_How to complete this task:_ Output every record below exactly as it appears.

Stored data
######

Q: What does r2SCAN give for orthorhombic LaY$_{2}$Al [Immm, #71]?
A: The electrons per atom (filled shells, Al 3p) is 2.2 and the band centre from the Fermi level (filled shells, Al 3p) is -1.59 eV.

Q: What does r2SCAN give for cubic Y$_{6}$Pt$_{13}$Al$_{4}$ [Im$\bar{3}$m, #229]?
A: The electrons per atom (filled shells, Y 4d) is 2.0, the band centre from the Fermi level (filled shells, Y 4d) is -3.27 eV, the electrons per atom (filled shells, Pt 5d) is 9.0, the band centre from the Fermi level (filled shells, Pt 5d) is -3.76 eV, the electrons per atom (filled shells, Al 3p) is 2.2 and the band centre from the Fermi level (filled shells, Al 3p) is -4.05 eV.

Q: What does r2SCAN give for tetragonal Sc$_{2}$TiIr$_{5}$B$_{2}$ [P4/mbm, #127]?
A: The electrons per atom (filled shells, Sc 3d) is 1.8, the band centre from the Fermi level (filled shells, Sc 3d) is -3.33 eV, the electrons per atom (filled shells, Ti 3d) is 2.8, the band centre from the Fermi level (filled shells, Ti 3d) is -3.21 eV, the electrons per atom (filled shells, Ir 5d) is 7.9 and the band centre from the Fermi level (filled shells, Ir 5d) is -3.90 eV.

Task: estimate the r2SCAN result for YGa2Sn2 [Cmcm].
Answer: electrons per atom (filled shells, Y 4d) 2.2, band centre from the Fermi level (filled shells, Y 4d) -2.73 eV, electrons per atom (filled shells, Ga 4s) 1.2, band centre from the Fermi level (filled shells, Ga 4s) -6.01 eV, electrons per atom (filled shells, Ga 4p) 2.0 and band centre from the Fermi level (filled shells, Ga 4p) -4.31 eV

Q: What does r2SCAN+U give for Cu2Fe5(PO4)6 [P-1]?
A: The electrons per atom (filled shells, Cu 3d) is 9.2, the band centre from the valence band top (filled shells, Cu 3d) is -2.64 eV, the electrons per atom (filled shells, Fe 3d) is 5.7, the band centre from the valence band top (filled shells, Fe 3d) is -6.41 eV, the electrons per atom (filled shells, P 3p) is 1.0 and the band centre from the valence band top (filled shells, P 3p) is -6.73 eV.

Q: What does r2SCAN give for CaNi2Zn9 [P6/mmm]?
A: The electrons per atom (filled shells, Ni 3d) is 9.1, the band centre from the Fermi level (filled shells, Ni 3d) is -1.71 eV, the electrons per atom (filled shells, Zn 3d) is 10 and the band centre from the Fermi level (filled shells, Zn 3d) is -7.36 eV.

Task: estimate the r2SCAN+rVV10 result for monoclinic BiAsN [C2/m, #12].
Answer: electrons per atom (filled shells, As 4p) 3.5, band centre from the valence band top (filled shells, As 4p) -2.52 eV, electrons per atom (filled shells, N 2p) 3.0 and band centre from the valence band top (filled shells, N 2p) -8.03 eV

Q: What does r2SCAN give for orthorhombic Sr$_{2}$AgZn$_{5}$ [Cmcm, #63]?
A: The electrons per atom (filled shells, Ag 4d) is 9.9, the band centre from the Fermi level (filled shells, Ag 4d) is -5.05 eV, the electrons per atom (filled shells, Zn 3d) is 10 and the band centre from the Fermi level (filled shells, Zn 3d) is -7.37 eV.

######

_Solution to the problem:_
Q: What does r2SCAN give for orthorhombic LaY$_{2}$Al [Immm, #71]?
A: The electrons per atom (filled shells, Al 3p) is 2.2 and the band centre from the Fermi level (filled shells, Al 3p) is -1.59 eV.

Q: What does r2SCAN give for cubic Y$_{6}$Pt$_{13}$Al$_{4}$ [Im$\bar{3}$m, #229]?
A: The electrons per atom (filled shells, Y 4d) is 2.0, the band centre from the Fermi level (filled shells, Y 4d) is -3.27 eV, the electrons per atom (filled shells, Pt 5d) is 9.0, the band centre from the Fermi level (filled shells, Pt 5d) is -3.76 eV, the electrons per atom (filled shells, Al 3p) is 2.2 and the band centre from the Fermi level (filled shells, Al 3p) is -4.05 eV.

Q: What does r2SCAN give for tetragonal Sc$_{2}$TiIr$_{5}$B$_{2}$ [P4/mbm, #127]?
A: The electrons per atom (filled shells, Sc 3d) is 1.8, the band centre from the Fermi level (filled shells, Sc 3d) is -3.33 eV, the electrons per atom (filled shells, Ti 3d) is 2.8, the band centre from the Fermi level (filled shells, Ti 3d) is -3.21 eV, the electrons per atom (filled shells, Ir 5d) is 7.9 and the band centre from the Fermi level (filled shells, Ir 5d) is -3.90 eV.

Task: estimate the r2SCAN result for YGa2Sn2 [Cmcm].
Answer: electrons per atom (filled shells, Y 4d) 2.2, band centre from the Fermi level (filled shells, Y 4d) -2.73 eV, electrons per atom (filled shells, Ga 4s) 1.2, band centre from the Fermi level (filled shells, Ga 4s) -6.01 eV, electrons per atom (filled shells, Ga 4p) 2.0 and band centre from the Fermi level (filled shells, Ga 4p) -4.31 eV

Q: What does r2SCAN+U give for Cu2Fe5(PO4)6 [P-1]?
A: The electrons per atom (filled shells, Cu 3d) is 9.2, the band centre from the valence band top (filled shells, Cu 3d) is -2.64 eV, the electrons per atom (filled shells, Fe 3d) is 5.7, the band centre from the valence band top (filled shells, Fe 3d) is -6.41 eV, the electrons per atom (filled shells, P 3p) is 1.0 and the band centre from the valence band top (filled shells, P 3p) is -6.73 eV.

Q: What does r2SCAN give for CaNi2Zn9 [P6/mmm]?
A: The electrons per atom (filled shells, Ni 3d) is 9.1, the band centre from the Fermi level (filled shells, Ni 3d) is -1.71 eV, the electrons per atom (filled shells, Zn 3d) is 10 and the band centre from the Fermi level (filled shells, Zn 3d) is -7.36 eV.

Task: estimate the r2SCAN+rVV10 result for monoclinic BiAsN [C2/m, #12].
Answer: electrons per atom (filled shells, As 4p) 3.5, band centre from the valence band top (filled shells, As 4p) -2.52 eV, electrons per atom (filled shells, N 2p) 3.0 and band centre from the valence band top (filled shells, N 2p) -8.03 eV

Q: What does r2SCAN give for orthorhombic Sr$_{2}$AgZn$_{5}$ [Cmcm, #63]?
A: The electrons per atom (filled shells, Ag 4d) is 9.9, the band centre from the Fermi level (filled shells, Ag 4d) is -5.05 eV, the electrons per atom (filled shells, Zn 3d) is 10 and the band centre from the Fermi level (filled shells, Zn 3d) is -7.37 eV.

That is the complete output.